*Task details:* Note the line where "Hf 0 0.221 10.927" appears in the data below; write it out exactly, along with every line that comes after it to the end.

Saved entries
# # #

Relaxed surfaces of HfTiSc2Ir4 (Pm)

Miller indices refer to the conventional cell with roughly a = 4.6 Å, b = 3.1 Å, c = 9.2 Å, beta = 95.5°. A slab's termination, or an adsorbate's site, needn't be the most stable one. Unless it was free, the lattice is the bulk crystal's, which may come from another functional.

A (001) slab (1 Hf, 4 Ir, 2 Sc and 1 Ti atoms), relaxed in RPBE with the first 4 atoms held:
8
Lattice="3.1228 0 0 0 4.6734 0 0 0 22.0119" pbc="T T F"
Ti 0 2.564 9.767
Ir 1.561 0.213 9.851
Ir 1.561 2.425 11.968
Hf 0 0.064 12.163
Sc 0 0.222 7.459
Ir 1.561 2.558 7.79
Ir 1.561 0.077 14.308
Sc 0 2.409 14.532

A (001) slab (1 Hf, 4 Ir, 2 Sc and 1 Ti atoms), relaxed in RPBE with the first 4 atoms held:
8
Lattice="3.1228 0 0 0 4.6734 0 0 0 22.0119" pbc="T T F"
Sc 0 0.222 6.209
Ir 1.561 2.558 6.54
Ti 0 2.564 8.517
Ir 1.561 0.213 8.601
Ir 1.561 2.556 10.788
Hf 0 0.221 10.927
Ir 1.561 0.218 13.074
Sc 0 2.556 13.309

A (001) slab (1 Hf, 4 Ir, 2 Sc and 1 Ti atoms), relaxed in RPBE with the first 4 atoms held:
8
Lattice="3.1228 0 0 0 4.6734 0 0 0 22.0119" pbc="T T F"
Sc 0 2.409 6.23
Ir 1.561 0.077 6.454
Hf 0 0.064 8.599
Ir 1.561 2.425 8.793
Ir 1.561 0.078 10.953
Ti 0 2.411 11.024
Ir 1.561 2.415 13
Sc 0 0.078 13.334

A (001) slab with CO added as an adsorbate (1 C, 2 Hf, 8 Ir, 1 O, 4 Sc and 2 Ti atoms), relaxed in RPBE with the first 8 atoms held:
18
Lattice="3.1228 4.6734 0 -3.1228 4.6734 0 0 0 22.0119" pbc="T T F"
Sc 0 2.409 6.23
Sc 0 7.082 6.23
Ir -1.561 4.75 6.454
Ir 1.561 4.75 6.454
Hf 0 0.064 8.599
Hf 0 4.738 8.599
Ir -1.561 2.425 8.793
Ir 1.561 2.425 8.793
Ti -0.036 2.405 10.979
Ir 1.562 4.634 11.016
Ir -1.561 4.853 11.013
Ti 0.036 7.079 10.979
Ir -1.562 2.407 12.982
Ir 1.561 2.408 13.184
Sc 0 0.071 13.338
Sc 0 4.744 13.338
C 1.559 2.4 15.06
O 1.557 2.393 16.237

A (001) slab with CO added as an adsorbate (1 C, 2 Hf, 8 Ir, 1 O, 4 Sc and 2 Ti atoms), relaxed in RPBE with the first 8 atoms held:
18
Lattice="3.1228 4.6734 0 -3.1228 4.6734 0 0 0 22.0119" pbc="T T F"
Sc 0 0.222 6.209
Sc 0 4.896 6.209
Ir -1.561 2.558 6.54
Ir 1.561 2.558 6.54
Ti 0 2.564 8.517
Ti 0 7.238 8.517
Ir -1.561 4.887 8.601
Ir 1.561 4.887 8.601
Hf 0.027 0.226 10.877
Ir -1.561 2.497 10.881
Ir 1.562 2.626 10.881
Hf -0.028 4.899 10.878
Ir -1.562 4.903 13.055
Ir 1.56 4.902 13.229
Sc 0 2.565 13.313
Sc 0 7.239 13.313
C 1.552 4.904 15.105
O 1.546 4.903 16.279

# # #

*Task result:*
Hf 0 0.221 10.927
Ir 1.561 0.218 13.074
Sc 0 2.556 13.309

A (001) slab (1 Hf, 4 Ir, 2 Sc and 1 Ti atoms), relaxed in RPBE with the first 4 atoms held:
8
Lattice="3.1228 0 0 0 4.6734 0 0 0 22.0119" pbc="T T F"
Sc 0 2.409 6.23
Ir 1.561 0.077 6.454
Hf 0 0.064 8.599
Ir 1.561 2.425 8.793
Ir 1.561 0.078 10.953
Ti 0 2.411 11.024
Ir 1.561 2.415 13
Sc 0 0.078 13.334

A (001) slab with CO added as an adsorbate (1 C, 2 Hf, 8 Ir, 1 O, 4 Sc and 2 Ti atoms), relaxed in RPBE with the first 8 atoms held:
18
Lattice="3.1228 4.6734 0 -3.1228 4.6734 0 0 0 22.0119" pbc="T T F"
Sc 0 2.409 6.23
Sc 0 7.082 6.23
Ir -1.561 4.75 6.454
Ir 1.561 4.75 6.454
Hf 0 0.064 8.599
Hf 0 4.738 8.599
Ir -1.561 2.425 8.793
Ir 1.561 2.425 8.793
Ti -0.036 2.405 10.979
Ir 1.562 4.634 11.016
Ir -1.561 4.853 11.013
Ti 0.036 7.079 10.979
Ir -1.562 2.407 12.982
Ir 1.561 2.408 13.184
Sc 0 0.071 13.338
Sc 0 4.744 13.338
C 1.559 2.4 15.06
O 1.557 2.393 16.237

A (001) slab with CO added as an adsorbate (1 C, 2 Hf, 8 Ir, 1 O, 4 Sc and 2 Ti atoms), relaxed in RPBE with the first 8 atoms held:
18
Lattice="3.1228 4.6734 0 -3.1228 4.6734 0 0 0 22.0119" pbc="T T F"
Sc 0 0.222 6.209
Sc 0 4.896 6.209
Ir -1.561 2.558 6.54
Ir 1.561 2.558 6.54
Ti 0 2.564 8.517
Ti 0 7.238 8.517
Ir -1.561 4.887 8.601
Ir 1.561 4.887 8.601
Hf 0.027 0.226 10.877
Ir -1.561 2.497 10.881
Ir 1.562 2.626 10.881
Hf -0.028 4.899 10.878
Ir -1.562 4.903 13.055
Ir 1.56 4.902 13.229
Sc 0 2.565 13.313
Sc 0 7.239 13.313
C 1.552 4.904 15.105
O 1.546 4.903 16.279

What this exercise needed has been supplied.